:: WORK TASK ::
The line with "# More states", the line with "Cl 0.590 0.923 0.503", and all lines between them in the material below: return these exactly, and no others.

:: THE RECORDS ::
● ● ● ● ● ● ●

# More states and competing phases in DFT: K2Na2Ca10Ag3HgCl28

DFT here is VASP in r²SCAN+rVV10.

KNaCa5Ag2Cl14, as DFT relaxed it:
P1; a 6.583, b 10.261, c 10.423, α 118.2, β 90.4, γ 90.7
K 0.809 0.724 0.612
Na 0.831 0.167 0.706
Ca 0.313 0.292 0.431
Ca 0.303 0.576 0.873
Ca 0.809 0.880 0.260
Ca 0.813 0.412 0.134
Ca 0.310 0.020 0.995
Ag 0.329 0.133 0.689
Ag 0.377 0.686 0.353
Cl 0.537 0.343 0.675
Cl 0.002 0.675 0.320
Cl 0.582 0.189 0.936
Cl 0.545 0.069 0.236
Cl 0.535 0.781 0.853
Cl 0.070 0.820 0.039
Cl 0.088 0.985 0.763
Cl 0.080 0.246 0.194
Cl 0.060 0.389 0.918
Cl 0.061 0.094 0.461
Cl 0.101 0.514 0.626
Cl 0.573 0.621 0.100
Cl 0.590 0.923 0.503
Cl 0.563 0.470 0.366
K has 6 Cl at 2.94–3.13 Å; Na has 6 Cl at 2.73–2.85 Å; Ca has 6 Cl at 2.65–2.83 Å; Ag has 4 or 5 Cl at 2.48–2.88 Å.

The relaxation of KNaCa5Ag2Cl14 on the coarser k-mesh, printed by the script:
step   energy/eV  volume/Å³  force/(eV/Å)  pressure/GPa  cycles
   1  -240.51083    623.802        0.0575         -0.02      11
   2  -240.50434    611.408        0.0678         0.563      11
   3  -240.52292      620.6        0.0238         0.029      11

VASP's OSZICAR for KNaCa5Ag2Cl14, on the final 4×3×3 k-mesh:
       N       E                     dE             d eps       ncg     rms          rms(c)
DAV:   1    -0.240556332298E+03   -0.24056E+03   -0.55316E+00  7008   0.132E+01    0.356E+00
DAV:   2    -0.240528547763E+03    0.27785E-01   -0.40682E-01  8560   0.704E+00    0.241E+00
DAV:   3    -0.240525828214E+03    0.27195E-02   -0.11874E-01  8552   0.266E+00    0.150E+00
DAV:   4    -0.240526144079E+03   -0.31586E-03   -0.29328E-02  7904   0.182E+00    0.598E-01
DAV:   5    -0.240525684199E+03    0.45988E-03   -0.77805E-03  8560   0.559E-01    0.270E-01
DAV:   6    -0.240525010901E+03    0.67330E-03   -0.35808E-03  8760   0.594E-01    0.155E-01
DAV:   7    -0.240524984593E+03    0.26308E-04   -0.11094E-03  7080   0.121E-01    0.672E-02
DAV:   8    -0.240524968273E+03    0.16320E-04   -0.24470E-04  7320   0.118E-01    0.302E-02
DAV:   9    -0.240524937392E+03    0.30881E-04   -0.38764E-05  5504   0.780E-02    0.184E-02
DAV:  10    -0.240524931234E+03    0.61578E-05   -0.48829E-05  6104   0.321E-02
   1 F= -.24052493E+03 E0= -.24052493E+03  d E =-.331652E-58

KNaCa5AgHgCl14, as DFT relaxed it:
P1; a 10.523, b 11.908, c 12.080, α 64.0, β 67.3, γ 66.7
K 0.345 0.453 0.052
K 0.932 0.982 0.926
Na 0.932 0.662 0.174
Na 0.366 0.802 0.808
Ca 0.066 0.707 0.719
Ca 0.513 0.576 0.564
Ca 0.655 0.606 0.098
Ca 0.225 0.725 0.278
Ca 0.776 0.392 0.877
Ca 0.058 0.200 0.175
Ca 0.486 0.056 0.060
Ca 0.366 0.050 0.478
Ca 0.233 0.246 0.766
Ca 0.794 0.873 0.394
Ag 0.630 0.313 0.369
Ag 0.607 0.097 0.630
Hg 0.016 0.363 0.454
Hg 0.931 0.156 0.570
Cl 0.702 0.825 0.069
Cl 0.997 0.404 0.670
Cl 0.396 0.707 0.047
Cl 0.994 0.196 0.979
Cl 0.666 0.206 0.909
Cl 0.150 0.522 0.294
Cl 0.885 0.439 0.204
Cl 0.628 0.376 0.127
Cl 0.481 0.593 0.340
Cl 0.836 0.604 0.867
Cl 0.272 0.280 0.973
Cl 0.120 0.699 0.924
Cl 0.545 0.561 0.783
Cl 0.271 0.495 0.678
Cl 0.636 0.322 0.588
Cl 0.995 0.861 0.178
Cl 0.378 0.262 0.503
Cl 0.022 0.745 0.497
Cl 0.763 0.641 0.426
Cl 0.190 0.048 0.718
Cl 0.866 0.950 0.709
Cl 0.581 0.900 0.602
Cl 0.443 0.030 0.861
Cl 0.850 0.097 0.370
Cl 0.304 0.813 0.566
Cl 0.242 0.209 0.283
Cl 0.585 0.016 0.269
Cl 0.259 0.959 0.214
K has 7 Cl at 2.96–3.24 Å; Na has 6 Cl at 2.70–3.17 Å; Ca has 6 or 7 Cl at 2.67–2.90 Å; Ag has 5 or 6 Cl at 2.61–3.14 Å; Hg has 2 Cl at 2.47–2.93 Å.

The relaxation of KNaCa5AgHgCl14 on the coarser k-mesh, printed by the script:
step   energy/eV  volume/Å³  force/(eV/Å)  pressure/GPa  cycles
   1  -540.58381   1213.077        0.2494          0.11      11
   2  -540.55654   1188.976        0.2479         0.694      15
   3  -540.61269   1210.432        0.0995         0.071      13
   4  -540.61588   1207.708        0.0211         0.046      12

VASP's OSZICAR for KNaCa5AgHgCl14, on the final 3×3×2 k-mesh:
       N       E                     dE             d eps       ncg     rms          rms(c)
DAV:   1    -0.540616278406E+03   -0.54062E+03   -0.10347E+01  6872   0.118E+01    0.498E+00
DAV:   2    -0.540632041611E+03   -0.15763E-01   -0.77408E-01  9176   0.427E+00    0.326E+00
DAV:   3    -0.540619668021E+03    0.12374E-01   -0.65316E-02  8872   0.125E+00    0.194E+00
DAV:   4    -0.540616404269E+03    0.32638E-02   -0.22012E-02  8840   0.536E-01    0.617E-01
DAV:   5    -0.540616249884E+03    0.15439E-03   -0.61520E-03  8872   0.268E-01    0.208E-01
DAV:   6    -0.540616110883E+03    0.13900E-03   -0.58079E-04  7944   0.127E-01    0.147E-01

● ● ● ● ● ● ●

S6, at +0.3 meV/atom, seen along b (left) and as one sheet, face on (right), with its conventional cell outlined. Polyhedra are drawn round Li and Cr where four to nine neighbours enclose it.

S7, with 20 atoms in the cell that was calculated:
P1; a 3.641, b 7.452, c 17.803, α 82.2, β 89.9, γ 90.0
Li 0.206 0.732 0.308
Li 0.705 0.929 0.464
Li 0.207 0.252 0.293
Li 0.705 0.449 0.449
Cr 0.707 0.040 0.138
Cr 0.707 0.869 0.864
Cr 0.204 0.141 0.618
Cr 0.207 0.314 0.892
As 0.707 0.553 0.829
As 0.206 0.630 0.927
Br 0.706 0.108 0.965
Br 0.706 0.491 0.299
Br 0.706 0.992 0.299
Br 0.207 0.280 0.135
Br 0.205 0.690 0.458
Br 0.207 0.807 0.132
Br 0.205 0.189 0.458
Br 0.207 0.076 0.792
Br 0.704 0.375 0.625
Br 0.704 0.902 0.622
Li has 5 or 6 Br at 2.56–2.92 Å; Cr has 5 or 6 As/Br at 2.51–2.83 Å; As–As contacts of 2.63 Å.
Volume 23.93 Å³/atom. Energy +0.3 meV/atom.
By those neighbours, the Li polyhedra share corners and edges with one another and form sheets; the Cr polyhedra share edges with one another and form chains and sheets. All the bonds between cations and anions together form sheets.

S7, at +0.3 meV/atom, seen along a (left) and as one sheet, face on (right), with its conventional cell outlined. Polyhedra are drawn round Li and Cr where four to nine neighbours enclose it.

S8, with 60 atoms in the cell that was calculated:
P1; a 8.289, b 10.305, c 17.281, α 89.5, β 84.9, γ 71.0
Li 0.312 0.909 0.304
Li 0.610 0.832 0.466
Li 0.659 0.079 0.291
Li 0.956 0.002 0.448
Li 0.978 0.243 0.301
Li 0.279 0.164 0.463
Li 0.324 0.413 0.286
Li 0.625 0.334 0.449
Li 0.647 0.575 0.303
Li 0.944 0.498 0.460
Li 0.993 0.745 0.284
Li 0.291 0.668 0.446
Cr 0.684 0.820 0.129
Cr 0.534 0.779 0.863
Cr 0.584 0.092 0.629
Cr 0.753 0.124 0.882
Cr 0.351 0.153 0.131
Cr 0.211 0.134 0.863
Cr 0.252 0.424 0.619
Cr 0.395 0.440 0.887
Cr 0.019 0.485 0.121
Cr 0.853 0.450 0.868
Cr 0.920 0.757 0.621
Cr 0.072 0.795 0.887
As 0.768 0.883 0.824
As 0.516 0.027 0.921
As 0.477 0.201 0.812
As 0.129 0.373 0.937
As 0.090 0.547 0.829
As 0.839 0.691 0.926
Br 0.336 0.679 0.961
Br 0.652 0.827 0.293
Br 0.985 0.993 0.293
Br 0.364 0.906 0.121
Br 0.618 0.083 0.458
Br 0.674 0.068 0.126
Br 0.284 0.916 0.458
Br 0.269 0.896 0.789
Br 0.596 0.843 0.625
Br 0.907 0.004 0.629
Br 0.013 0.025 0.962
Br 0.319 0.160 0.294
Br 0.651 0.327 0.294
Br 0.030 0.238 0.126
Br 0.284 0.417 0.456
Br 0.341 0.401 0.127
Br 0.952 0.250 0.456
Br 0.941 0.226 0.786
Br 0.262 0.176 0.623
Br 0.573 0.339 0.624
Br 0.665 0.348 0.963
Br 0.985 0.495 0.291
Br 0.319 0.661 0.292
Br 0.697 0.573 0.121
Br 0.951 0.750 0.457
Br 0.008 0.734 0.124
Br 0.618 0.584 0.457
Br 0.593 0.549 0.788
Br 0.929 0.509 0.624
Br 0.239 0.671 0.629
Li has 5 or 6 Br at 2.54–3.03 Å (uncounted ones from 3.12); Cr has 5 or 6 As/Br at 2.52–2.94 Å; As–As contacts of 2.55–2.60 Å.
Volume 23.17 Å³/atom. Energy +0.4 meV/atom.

● ● ● ● ● ● ●

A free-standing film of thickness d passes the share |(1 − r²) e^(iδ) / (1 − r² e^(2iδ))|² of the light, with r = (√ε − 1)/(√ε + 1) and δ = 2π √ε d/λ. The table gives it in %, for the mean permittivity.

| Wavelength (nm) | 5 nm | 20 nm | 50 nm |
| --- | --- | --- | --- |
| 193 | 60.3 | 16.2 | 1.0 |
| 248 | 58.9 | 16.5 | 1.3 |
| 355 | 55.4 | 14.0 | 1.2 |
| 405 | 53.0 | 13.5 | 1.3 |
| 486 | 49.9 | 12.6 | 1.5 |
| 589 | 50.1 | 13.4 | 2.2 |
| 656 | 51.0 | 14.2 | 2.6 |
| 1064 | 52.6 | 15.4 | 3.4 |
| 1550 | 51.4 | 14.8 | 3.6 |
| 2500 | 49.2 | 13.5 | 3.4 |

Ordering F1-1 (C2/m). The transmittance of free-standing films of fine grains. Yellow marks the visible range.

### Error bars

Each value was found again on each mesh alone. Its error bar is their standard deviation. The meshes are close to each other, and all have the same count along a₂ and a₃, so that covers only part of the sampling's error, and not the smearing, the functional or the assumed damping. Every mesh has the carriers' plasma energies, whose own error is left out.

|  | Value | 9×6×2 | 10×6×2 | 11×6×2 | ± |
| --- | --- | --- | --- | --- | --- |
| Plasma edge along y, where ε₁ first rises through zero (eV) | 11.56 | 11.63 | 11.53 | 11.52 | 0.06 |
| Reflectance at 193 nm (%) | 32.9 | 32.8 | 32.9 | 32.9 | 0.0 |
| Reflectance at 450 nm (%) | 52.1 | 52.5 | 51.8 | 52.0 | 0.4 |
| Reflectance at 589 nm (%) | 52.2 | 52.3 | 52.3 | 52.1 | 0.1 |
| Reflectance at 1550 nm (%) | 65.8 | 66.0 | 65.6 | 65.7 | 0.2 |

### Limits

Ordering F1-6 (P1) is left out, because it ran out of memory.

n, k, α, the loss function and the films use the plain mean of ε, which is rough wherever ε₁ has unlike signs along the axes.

● ● ● ● ● ● ●

:: RESULT FOR THIS EXERCISE ::
# More states and competing phases in DFT: K2Na2Ca10Ag3HgCl28

DFT here is VASP in r²SCAN+rVV10.

KNaCa5Ag2Cl14, as DFT relaxed it:
P1; a 6.583, b 10.261, c 10.423, α 118.2, β 90.4, γ 90.7
K 0.809 0.724 0.612
Na 0.831 0.167 0.706
Ca 0.313 0.292 0.431
Ca 0.303 0.576 0.873
Ca 0.809 0.880 0.260
Ca 0.813 0.412 0.134
Ca 0.310 0.020 0.995
Ag 0.329 0.133 0.689
Ag 0.377 0.686 0.353
Cl 0.537 0.343 0.675
Cl 0.002 0.675 0.320
Cl 0.582 0.189 0.936
Cl 0.545 0.069 0.236
Cl 0.535 0.781 0.853
Cl 0.070 0.820 0.039
Cl 0.088 0.985 0.763
Cl 0.080 0.246 0.194
Cl 0.060 0.389 0.918
Cl 0.061 0.094 0.461
Cl 0.101 0.514 0.626
Cl 0.573 0.621 0.100
Cl 0.590 0.923 0.503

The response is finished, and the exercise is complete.